▶ **Problem to work on**:
Please copy out every line of the listing below in which the word "atomic" appears.

▶ **Supplied information**:
DFT results

With optB86b-vdW, we obtain for MgBe2SeS2 in Cc an atomic volume of 18 Å³ per atom.
Calculations on NbAsS in Immm (-3% uniaxial strain along [001]) with DFT (PBEsol) yield an atomic volume of 17 Å³ per atom.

▶ **Written answer**:
With optB86b-vdW, we obtain for MgBe2SeS2 in Cc an atomic volume of 18 Å³ per atom.
Calculations on NbAsS in Immm (-3% uniaxial strain along [001]) with DFT (PBEsol) yield an atomic volume of 17 Å³ per atom.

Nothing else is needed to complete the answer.